→ About this exercise:
Report how many lines below contain the word "spin". Give only the number.

→ Available records:
Calculated properties

Calculations on BeSnP2 (Pna21) with HSE06 with spin-orbit coupling where it matters, at 300 K yield a density-of-states mass of the electrons in HSE06 of 0.82 mₑ.
With HSE06 with spin-orbit coupling where it matters, at 300 K, we obtain for PbSn2PoTe2 (I4/mmm) a density-of-states mass of the electrons in HSE06 of 1.34 mₑ.
Calculations on Si6As8Se3 (P31m) (carriers: electrons) with HSE06 with spin-orbit coupling where it matters, at 300 K yield a density-of-states mass of the electrons in HSE06 of 1.80 mₑ.
Calculations on ecandrewsite (zinc metatitanate) (carriers: electrons) with HSE06 with spin-orbit coupling where it matters, at 300 K yield a density-of-states mass of the electrons in HSE06 of 12.05 mₑ.
With HSE06 with spin-orbit coupling where it matters, at 300 K, we obtain for InSiPSe (R3m) a density-of-states mass of the electrons in HSE06 of 2.19 mₑ.
With HSE06 with spin-orbit coupling where it matters, at 300 K, we obtain for SrCdO2 (P3m1) a density-of-states mass of the electrons in HSE06 of 0.33 mₑ.
With HSE06 with spin-orbit coupling where it matters, at 300 K, we obtain for ordered Ga0.5Al0.5GeSi2Te (R3m) a density-of-states mass of the electrons in HSE06 of 2.37 mₑ.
First-principles data

With RPA@PBEsol, we obtain for VZrRuN2 (R3m) (remark: doubtful: it includes the strain energy of another functional's geometry) a ΔEf of -0.7 eV/atom.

Calculations on the reaction Ru(PhEt)* + O* → Ru* + cyclo[C(CH2CH3)(O)CHCHCHCHCH]* on Ru(0001) (PhEt: ethylbenzene) with harmonic transition-state theory on RPBE//rev-vdW-DF2 (remark: only an estimate, as no saddle converged) yield a log10 of the site-normalized forward rate constant in s⁻¹ at unit coverages, 200 °C of -16.3, a log10 of the site-normalized forward rate constant in s⁻¹ at unit coverages, 300 °C of -11.5, a log10 of the site-normalized forward rate constant in s⁻¹ at unit coverages, 400 °C of -8.2 and a log10 of the reverse rate constant in s⁻¹ at 300 °C, per site at unit coverages of 2.9.
With harmonic transition-state theory on r²SCAN+rVV10//rev-vdW-DF2, we obtain for the reaction Mo((CH3)3CN)2* → Mo((CH3)3CN)* + (CH3)3CN* on Mo(111) (remark: the same calculation in rev-vdW-DF2 missed its lab check on barriers) a decadic logarithm of the forward rate coefficient in s⁻¹ at 200 °C of -1.1, a decadic logarithm of the forward rate coefficient in s⁻¹ at 300 °C of 1.4, a decadic logarithm of the forward rate coefficient in s⁻¹ at 400 °C of 3.1 and a log10 of the reverse rate constant in s⁻¹ at 300 °C, per site at unit coverages of 7.2.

→ Solution to the problem:
7